#### WHAT YOU WILL DO
Below are the records; tally the lines in them that include the word "scalar" and reply with the number alone.

#### TASK INPUT
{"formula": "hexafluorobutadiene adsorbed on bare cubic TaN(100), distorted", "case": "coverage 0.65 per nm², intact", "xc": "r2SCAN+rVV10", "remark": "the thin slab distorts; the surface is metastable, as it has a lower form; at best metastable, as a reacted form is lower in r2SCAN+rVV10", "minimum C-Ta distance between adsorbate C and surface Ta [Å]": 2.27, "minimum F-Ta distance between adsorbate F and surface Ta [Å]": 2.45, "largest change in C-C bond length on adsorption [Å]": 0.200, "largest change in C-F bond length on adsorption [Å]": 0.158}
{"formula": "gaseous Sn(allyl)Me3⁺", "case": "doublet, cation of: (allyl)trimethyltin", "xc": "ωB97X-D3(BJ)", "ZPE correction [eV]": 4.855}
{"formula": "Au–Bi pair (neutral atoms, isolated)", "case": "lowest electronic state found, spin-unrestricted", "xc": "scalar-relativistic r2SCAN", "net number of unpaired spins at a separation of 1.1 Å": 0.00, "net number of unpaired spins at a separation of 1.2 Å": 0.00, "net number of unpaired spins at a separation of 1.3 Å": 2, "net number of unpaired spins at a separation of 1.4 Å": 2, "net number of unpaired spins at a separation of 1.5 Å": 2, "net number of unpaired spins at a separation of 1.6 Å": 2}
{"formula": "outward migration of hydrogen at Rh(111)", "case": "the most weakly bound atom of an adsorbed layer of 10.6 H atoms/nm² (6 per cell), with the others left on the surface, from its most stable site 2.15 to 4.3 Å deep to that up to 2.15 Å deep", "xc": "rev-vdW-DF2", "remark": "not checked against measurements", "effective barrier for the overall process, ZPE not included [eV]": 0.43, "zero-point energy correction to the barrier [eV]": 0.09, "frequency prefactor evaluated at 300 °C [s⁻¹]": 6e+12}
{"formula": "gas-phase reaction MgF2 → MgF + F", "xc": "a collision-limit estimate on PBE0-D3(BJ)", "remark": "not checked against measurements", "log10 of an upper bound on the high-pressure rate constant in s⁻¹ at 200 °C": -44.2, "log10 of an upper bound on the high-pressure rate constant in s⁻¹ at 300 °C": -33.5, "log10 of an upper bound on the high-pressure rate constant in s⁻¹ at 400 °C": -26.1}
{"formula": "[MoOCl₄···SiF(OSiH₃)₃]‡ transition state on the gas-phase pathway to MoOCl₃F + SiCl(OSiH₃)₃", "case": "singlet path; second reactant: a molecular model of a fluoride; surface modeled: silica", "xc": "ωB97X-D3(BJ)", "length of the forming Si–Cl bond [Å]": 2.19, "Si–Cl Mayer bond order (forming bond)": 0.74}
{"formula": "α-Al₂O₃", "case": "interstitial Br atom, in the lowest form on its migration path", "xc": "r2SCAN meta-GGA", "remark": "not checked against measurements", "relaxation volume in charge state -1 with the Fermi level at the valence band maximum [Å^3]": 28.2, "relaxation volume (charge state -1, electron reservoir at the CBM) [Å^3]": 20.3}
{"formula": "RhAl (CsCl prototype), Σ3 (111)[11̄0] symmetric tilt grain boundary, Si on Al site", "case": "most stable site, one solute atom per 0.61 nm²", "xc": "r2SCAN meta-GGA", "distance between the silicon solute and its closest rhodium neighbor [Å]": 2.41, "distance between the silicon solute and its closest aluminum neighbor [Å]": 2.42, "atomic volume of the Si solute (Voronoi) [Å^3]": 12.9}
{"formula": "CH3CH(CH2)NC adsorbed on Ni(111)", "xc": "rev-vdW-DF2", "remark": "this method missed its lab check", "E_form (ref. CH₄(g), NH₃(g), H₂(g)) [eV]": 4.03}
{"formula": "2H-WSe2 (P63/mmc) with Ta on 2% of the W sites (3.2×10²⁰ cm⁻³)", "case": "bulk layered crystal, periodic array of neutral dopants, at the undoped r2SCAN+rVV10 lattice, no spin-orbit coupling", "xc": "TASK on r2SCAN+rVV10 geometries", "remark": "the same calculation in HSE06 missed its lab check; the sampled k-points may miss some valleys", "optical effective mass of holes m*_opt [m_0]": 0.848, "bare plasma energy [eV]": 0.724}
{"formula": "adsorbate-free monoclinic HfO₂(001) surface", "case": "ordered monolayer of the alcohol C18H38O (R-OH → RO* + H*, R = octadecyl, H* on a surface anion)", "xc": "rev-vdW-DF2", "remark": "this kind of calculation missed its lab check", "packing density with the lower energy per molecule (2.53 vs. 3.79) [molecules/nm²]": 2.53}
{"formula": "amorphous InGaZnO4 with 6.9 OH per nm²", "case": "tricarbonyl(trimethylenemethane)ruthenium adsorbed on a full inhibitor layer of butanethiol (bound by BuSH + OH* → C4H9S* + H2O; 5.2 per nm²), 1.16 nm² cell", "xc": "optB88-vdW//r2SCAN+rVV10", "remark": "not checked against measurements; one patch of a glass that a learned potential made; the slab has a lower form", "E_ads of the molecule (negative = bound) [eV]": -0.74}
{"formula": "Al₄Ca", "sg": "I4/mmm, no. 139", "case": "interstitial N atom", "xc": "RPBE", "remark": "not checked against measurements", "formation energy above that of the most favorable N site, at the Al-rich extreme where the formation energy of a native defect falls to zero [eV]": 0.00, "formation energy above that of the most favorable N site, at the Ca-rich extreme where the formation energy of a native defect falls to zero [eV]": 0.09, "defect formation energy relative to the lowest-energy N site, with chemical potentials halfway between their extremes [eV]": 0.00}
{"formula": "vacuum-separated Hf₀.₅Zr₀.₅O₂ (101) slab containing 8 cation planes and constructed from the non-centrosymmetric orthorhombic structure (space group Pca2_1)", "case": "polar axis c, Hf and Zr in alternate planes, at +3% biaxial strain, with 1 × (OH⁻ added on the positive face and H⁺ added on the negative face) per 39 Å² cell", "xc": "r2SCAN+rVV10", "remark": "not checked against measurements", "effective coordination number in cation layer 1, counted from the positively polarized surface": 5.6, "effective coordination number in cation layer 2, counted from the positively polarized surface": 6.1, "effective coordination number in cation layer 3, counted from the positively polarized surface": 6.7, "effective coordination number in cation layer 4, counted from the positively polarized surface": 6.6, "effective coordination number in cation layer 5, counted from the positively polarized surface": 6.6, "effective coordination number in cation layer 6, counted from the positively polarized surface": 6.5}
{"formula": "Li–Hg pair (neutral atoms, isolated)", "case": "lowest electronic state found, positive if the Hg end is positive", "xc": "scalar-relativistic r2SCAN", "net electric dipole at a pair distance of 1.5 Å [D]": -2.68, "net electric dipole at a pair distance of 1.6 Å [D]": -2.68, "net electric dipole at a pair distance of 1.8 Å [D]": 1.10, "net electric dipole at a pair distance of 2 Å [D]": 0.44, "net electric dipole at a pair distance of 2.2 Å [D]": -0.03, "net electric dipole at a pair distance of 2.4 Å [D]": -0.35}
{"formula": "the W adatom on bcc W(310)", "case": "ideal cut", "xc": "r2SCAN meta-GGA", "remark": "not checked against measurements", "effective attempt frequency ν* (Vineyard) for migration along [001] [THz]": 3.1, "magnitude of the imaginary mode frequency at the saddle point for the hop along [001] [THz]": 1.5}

#### REPLY TO THE TASK
2